• _Task details_
Which lines of the data contain the string "materials"? Show each of them.

• _Records shown_
· · ·

Estimates, from a fitted model

For each compound: ML-estimated atomic volume Ω [Å³]; ML-estimated Debye temperature θ_D [K]; ML-estimated total thermal conductivity [W/m·K]; ML-estimated formation enthalpy [eV/atom]
GdKCS$_3$F$_2$: 20.5, 234, 1.28, -1.97
Ag$_2$Au$_7$Gd$_3$: 19.75, 173, 24.7, -0.59
H$_4$ZnTa$_4$Se$_4$O$_2$: 15.16, 226, 2.07, -0.96
FeH$_{12}$P$_3$Cl$_6$ [P2$_1$2$_1$2$_1$, orthorhombic]: 14.47, 245, 1.43, -0.54
Ca2Ge5Pt3: 18.68, 252, 11.1, -0.73
Cs$_6$Hf$_2$I$_{17}$K$_3$: 46.3, 104, 0.344, -1.56
Rh$_{0.3}$Ni$_{2.7}$Ge: 11.61, 393, 10.7, -0.32
Tl$_2$Mg$_3$O$_6$: 11.98, 388, 4.95, -1.96
NbLaNaCsO$_5$: 16.84, 321, 1.17, -2.93
GaCdLi$_5$Sr$_3$H$_{16}$: 10.71, 453, 2.02, -0.39
Al4Co3C6N9F18: 12.64, 397, 2.86, -1.85
Cu$_2$Ba$_5$P$_4$O$_2$: 24.6, 253, 1.21, -1.50
CsIF6: 18.58, 150, 0.58, -1.95
Ba2YbAsO6: 14.27, 395, 3.72, -3.01
IrSe: 16.82, 232, 19.1, -0.17
Sn$_2$SeS: 25.4, 201, 1.18, -0.49
NaNbPS6: 23.5, 223, 1.61, -0.78
DySiPt2: 17.29, 279, 11.3, -1.16
NbAgSO$_6$: 13.16, 312, 1.24, -1.79
CoAu7Cl12: 24.6, 120, 0.88, -0.42
CdKC$_3$S$_3$P$_3$ [P2$_1$/c, monoclinic]: 23.0, 186, 1.65, -0.08
Na$_4$IrInN$_2$O$_4$: 13.25, 338, 2.22, -1.14
In$_6$TiSi$_2$O$_9$: 16.45, 300, 2.07, -2.04
SrCe$_{0.84}$Y$_{0.16}$O$_{2.975}$: 15.53, 409, 2.96, -3.53
V$_2$MnSr$_5$O$_{11}$: 14.02, 415, 1.78, -3.00
VHg$_2$H$_{10}$C$_4$ClO: 11.58, 215, 1.08, -0.26
Mn2RuSn2Pt: 18.42, 254, 8.8, -0.33
TmKSe$_2$: 28.0, 237, 2.90, -1.98
Pd$_6$PS$_5$Br [F-43m, cubic]: 18.05, 224, 2.19, -0.42
Rb2NaSmMo3O12: 17.36, 280, 1.26, -2.40
WK$_3$ClO$_4$: 20.9, 224, 1.29, -2.30
MnSbClO4: 14.97, 348, 3.83, -1.61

a film of NiP on Si(001), with Zr segregated at the interface was studied in ML-r2SCAN, where its interface energy equals 0.68 J/m².
a film of VIr₃ on ZnO(0001) was studied in ML-r2SCAN, where its interface energy equals 1.54 J/m².
a film of ZrNi on InAlP₂(001) was studied in ML-r2SCAN, where its interface energy equals -0.57 J/m².
Within ML-r2SCAN, a film of TiNi₂Ga on BAs(001) is found to have an interface energy of 0.88 J/m².
a film of TiSb on CdSe(0001) was studied in ML-r2SCAN, where its interface energy equals -0.03 J/m².
ZrAl3 on GaAs(001) was studied in ML-r2SCAN, where its interface energy equals 0.82 J/m².
Within ML-r2SCAN, a film of OsO₂ on CdTe(110) is found to have an interface energy of -0.10 J/m².
Within ML-r2SCAN, a film of YZn₁₂ on GaSb(001) is found to have an interface energy of 0.66 J/m².
a film of Nb on H-terminated diamond(001) was studied in ML-r2SCAN, where its interface energy equals 2.54 J/m².
a film of NbAl₃ on ZnS(001) was studied in ML-r2SCAN, where its interface energy equals 0.91 J/m².
a film of ErGa₂ on c-BN(001) was studied in ML-r2SCAN, where its interface energy equals 3.41 J/m².
MoNi3 on Si(001), with segregated S was studied in ML-r2SCAN, where its interface energy equals -0.17 J/m².
HfMo2 on 3C-SiC(001) was studied in ML-r2SCAN, where its interface energy equals 1.72 J/m².
Within ML-r2SCAN, TaS2 on InAs(001) is found to have an interface energy of 0.37 J/m².
Ni3Ge on AlGaSb2(001) was studied in ML-r2SCAN, where its interface energy equals 0.82 J/m².
Within ML-r2SCAN, YB2 on GaSb(001) is found to have an interface energy of 0.60 J/m².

Compound  Space group  Functional  Remark  Result
Ca3S2(221) slab  P4/mbm, tetragonal  ML-r2SCAN  -  surface energy 0.62 J/m²
Al(001) on B-ended HfB2(0001) (aluminium diboride structure)  -  ML-r²SCAN+rVV10  this method failed a lab check  work of separation 3.62 J/m²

| compound | space group | method | estimated VBM–CBM gap [eV] |
|---|---|---|---|
| monoclinic Mg$_2$CrO$_4$ | No. 15 | ML-HSE06 | 2.24 |
| orthorhombic ordered CuTa$_{1.5}$Nb$_{0.5}$Hf$_4$ | No. 17 | ML-HSE06 | 0.00 |
| cubic NaAg$_3$O$_4$ | No. 223 | ML-HSE06 | 0.00 |
| rhombohedral Rb$_2$FeAlCl$_6$ | No. 148 | ML-HSE06 | 2.37 |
ML-r2SCANh predicts that calcium metatantalate (CaTa2O6) [Pmn2_1, No. 31] (remark: without LO-TO splitting) has a highest optical phonon frequency at Γ of 943 cm⁻¹.
ML-r2SCAN+U predicts that Mg3Ni3PtO8 [R-3m] (at 300 K) has a monoisotopic lattice thermal conductivity of 13.9 W m⁻¹ K⁻¹.
ML-r2SCAN predicts that HfFe2Zn [Fm-3m, No. 225] has a bulk modulus B of 125 GPa.
ML-RPBE predicts that a (110)-oriented surface of Ca2MgNi4As3 [P-4m2, No. 115] has an Ead of N using RPBE of 0.00 eV.
ML-r2SCAN with HSE06 band edges gives Ti2N on InAlAs2(001) (remark: this method failed a lab check) a ΦBn of 0.54 eV.
ML-HSE06 gives amorphous La0.7Si0.19Ca0.11O1.54 (remark: a learned potential made the glass) a predicted energy gap including band tails of 5.03 eV.
ML-r2SCAN predicts that a (110)-oriented surface of PbMnSi2O6 [C2/c, No. 15] has a surface energy of 0.66 J m⁻².
ML-r2SCAN+rVV10 gives the (001) surface of CsGaRhSeO6 [C2221] an ionization energy of 3.08 eV.
ML-HSEsol gives SiP4C4 [Pmmn, No. 59] a predicted bandgap of 1.38 eV.
an ML model of a dielectric-dependent hybrid+SOC gives the interface of PbSnO3 with LaScO3 grown on SrTiO3(001) (remark: this method failed a lab check) a valence-band edge of PbSnO3 above that of LaScO3 of 0.51 eV.
ML-BEEF-vdW, on RPBE's structures gives a (100)-oriented surface of LuPdBi [F-43m, No. 216] an adsorption energy ΔE_H calculated with the BEEF-vdW functional of 0.13 eV.
ML-r2SCAN gives AgAu2AsS4 [I-42m, No. 121] a predicted bandgap of 0.03 eV.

Estimates from a network trained on simulations

When Hf<sub>3</sub>Al<sub>6</sub>Co<sub>2</sub>Cu<sub>6</sub>Ni<sub>10</sub> (Pmmn) is calculated with ML-r²SCAN, the P-wave velocity V<sub>P</sub> is 5.61 km s⁻¹.
When RbSc<sub>12</sub>InBi<sub>2</sub> (P2/c) is calculated with ML-r²SCAN, the ρ<sub>0λ</sub> product is 51.8 ×10⁻¹⁶ Ω m².
We ran ML-r²SCAN+rVV10 shifted to the HSE06 gap on C20H34N4O18U2 (P-1) and found that its optical absorption edge at 10 μm⁻¹ (direct transitions only) is 4.35 eV.
When MgScGa<sub>3</sub>CoRh<sub>2</sub> (R3m) is calculated with ML-r²SCAN, the K/μ is 2.30.
When a H substitutional on Cd in Ag<sub>2</sub>CdSiTeSe<sub>3</sub> (Cm) (under the most favorable growth conditions for the defect) is calculated with ML-r²SCAN+rVV10 with HSE06 band edges (remark: further charges may be stable), the energy of formation for net charge 0 with the electron chemical potential at the VBM is 1.57 eV.
We ran ML-r²SCAN shifted to the HSE06 gap on PdCaO<sub>2</sub> (Pnma) and found that its refractive index n (λ = 589 nm) is 2.52.
We ran ML-r²SCAN on FeSn<sub>4</sub>P<sub>4</sub> (P1) (for T = 300 K) and found that its lattice heat diffusivity is 8.3 mm²/s.
When LaSc(SbO<sub>4</sub>)<sub>2</sub> (P-3m1) is calculated with ML-r²SCAN + SOC, the r2SCAN band gap with spin-orbit coupling is 3.56 eV.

Output of a DFT surrogate for materials that may not exist (not first-principles results):

[ML-RPBE] Sc3Ta4Ti9Si8 (space group P-6m2), (10-12) face: E_ads of OH (RPBE) = -2.31 eV
[ML-r2SCAN+rVV10] LiDyS2 (space group R-3m), (10-14) face, from the bulk band edges (remark: 4f levels left out): ionization potential = 5.52 eV
[ML-r2SCAN+rVV10] CdCaTe2 (space group Pna21), (210) surface: surface energy γ = 0.39 J/m^2
[an ML model of the study of adsorption in HSE06+D4 (starting from r2SCAN's structures)] Be2Nb2O7 (space group P-1), (111) face: ΔE_ads(CO) at the HSE06-D4 level = -0.65 eV
[ML-r2SCAN+rVV10] double-layer Cr2CCl2 (remark: this method failed a lab check): ideal work of separation = 0.260 J/m^2
[ML-r2SCAN with HSE06 band edges] Pr14Mo5O36 (space group C2), interstitial O, in the growth that favours it most (remark: further charges may be stable): defect formation enthalpy with the Fermi energy at midgap = 1.55 eV
[ML-r2SCAN] La3YMg2 (space group I4/mmm): intrinsic resistivity at 300 K = 90 μΩ-cm
[ML-r2SCAN with HSE06 band edges] BeSiAsP (space group I212121), Li dopant on a Be site, growth conditions giving the lowest defect formation energy (remark: further charges may be stable): defect formation enthalpy with the Fermi energy at midgap = 1.00 eV
[ML-r2SCAN] NiCuBe2 (space group Fm-3m): predicted band-gap energy = 0.00 eV
[ML-r2SCAN] Cs9Os4O21 (space group P1): effective mass of a hole (m*_h) = 38 mₑ
[ML-r2SCAN with HSE06's shift] amorphous Y91La9 oxide (remark: a learned potential made the glass; this method failed a lab check): predicted Tauc gap = 5.17 eV
[ML-r2SCAN with HSE06 band edges] Mg2TaN3 (space group C2/m), H interstitial, growth conditions giving the lowest defect formation energy (remark: further charges may be stable): defect formation enthalpy with the Fermi energy at midgap = 0.90 eV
| Formula | Space group | Method | Remark | Result |
|---|---|---|---|---|
| hexagonal boron monoarsenide(11-21) surface | P63mc, #186 | ML-DFT-r2SCAN | - | ionization potential 5.1 eV |
| PrPaO4 | I41/amd | ML-DFT-HSE06 | 4f levels left out | estimated VBM–CBM gap 4.5 eV |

Surrogate-model predictions for real and hypothetical materials (not first-principles results).

La2CuPtO6 in P21/m; ML-DFT (r2SCAN); electronic permittivity: 7.41
orthorhombic As1 Be3 S4 in Pmn2_1, orthorhombic; ML-HSE06, on the structure from r2SCAN; electronic permittivity in HSE06: 6.46
tetragonal Ag1 Sc1 Se2 in I-42d, tetragonal; ML-DFT (r2SCAN); electronic permittivity: 6.28
tetragonal Ag3 Ga2 I12 In1 in I-4, tetragonal; ML-r2SCAN and r2SCAN+rVV10; electronic permittivity: 4.59
monoclinic SnH5C2PO3 in Cc, monoclinic; ML-r2SCAN and r2SCAN+rVV10; electronic permittivity: 2.98
monoclinic C8H3NOS2 in P2_1/c, monoclinic; ML-DFT (r2SCAN); electronic permittivity by r2SCAN: 3.84
trigonal Ba1 Ir1 O6 Pd1 in P312, trigonal; ML-DFT (r2SCAN); electronic permittivity by r2SCAN: 7.41
rhombohedral Mg1 N2 Zr1 in R3m, rhombohedral; ML-hybrid DFT (HSE06); electronic permittivity: 6.61
LuBi4Fe5O15 in P321; ML-HSE06, on the structure from r2SCAN+U; electronic permittivity: 5.48
Bi3LuS6 in R-3; ML-hybrid DFT (HSE06); electronic permittivity: 8.5
Mg2Zn3Te5 in I-4m2; ML-hybrid DFT (HSE06); electronic permittivity: 6.30
monoclinic As1 Be1 Br1 Hg1 in C2/m, monoclinic; ML-r2SCAN and r2SCAN+rVV10; electronic permittivity: 6.53
hexagonal C1 N3 P1 in P6_3/mmc, hexagonal; ML-hybrid DFT (HSE06); electronic permittivity: 3.93
orthorhombic F8 Se1 Si1 in P2_12_12_1, orthorhombic; ML-hybrid DFT (HSE06); electronic permittivity: 2.04
CsFeP2O7 in P21/c; ML-hybrid DFT (HSE06); electronic permittivity: 2.90
rhombohedral Fe1 H6 O6 P3 in R-3, rhombohedral; ML-r2SCAN+rVV10 and HSE06; electronic permittivity: 2.92
tetragonal Hg1 S2 Zn1 in P-4m2, tetragonal; ML-r2SCAN and r2SCAN+rVV10; electronic permittivity: 7.06
monoclinic Au1 Ca1 F5 in Cc, monoclinic; ML-hybrid DFT (HSE06); electronic permittivity: 2.25
orthorhombic Cr2 Mg1 O11 Sn1 V2 in Cmcm, orthorhombic; ML-r2SCAN+U and HSE06; electronic permittivity: 4.05
triclinic O3 P1 Sc1 in P1, triclinic; ML-hybrid DFT (HSE06); electronic permittivity: 3.51
hexagonal B2 Nb2 O12 Rb3 Ta1 in P-62m, hexagonal; ML-hybrid DFT (HSE06); electronic permittivity: 3.84
tetragonal O4 Th1 V1 in I4_1md, tetragonal; ML-hybrid DFT (HSE06); electronic permittivity: 5.12
monoclinic F1 N1 Na1 O4 Y1 in C2/m, monoclinic; ML-DFT (r2SCAN); electronic permittivity: 2.57
RaTm2Se4 in Pnma; ML-hybrid DFT (HSE06); electronic permittivity: 5.96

# A fitted model's guesses for possibly hypothetical materials

When BaTb2In2S7 (Cm) is calculated with ML-HSE06, the ε(0) is 17.2. When SiSn7Ge6 (I222) is calculated with ML-HSEsol, the ε(0) is 17.1. We ran ML-r²SCANh on K2ZnGeTe2O2 (Fmm2) and found that its ε(0) is 8.5. We ran ML-r²SCAN on KLi2Sb (Fm-3m) and found that its ε(0) is 13.1.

formula & symmetry & method & energy distance to the next-lowest conduction band with the same spin orientation [eV] \\
\hline
Br2Cu2O5Sn2 & P-4, tetragonal & ML-r2SCAN meta-GGA & 0.0 \\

{"formula": "Hf5Si3 contact to Si(100), with segregated Ge", "xc": "ML-r²SCAN with HSE06 band edges", "remark": "this method failed a lab check", "hole barrier [eV]": 0.80}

· · ·

• _Solved problem_
Output of a DFT surrogate for materials that may not exist (not first-principles results):
Surrogate-model predictions for real and hypothetical materials (not first-principles results).
# A fitted model's guesses for possibly hypothetical materials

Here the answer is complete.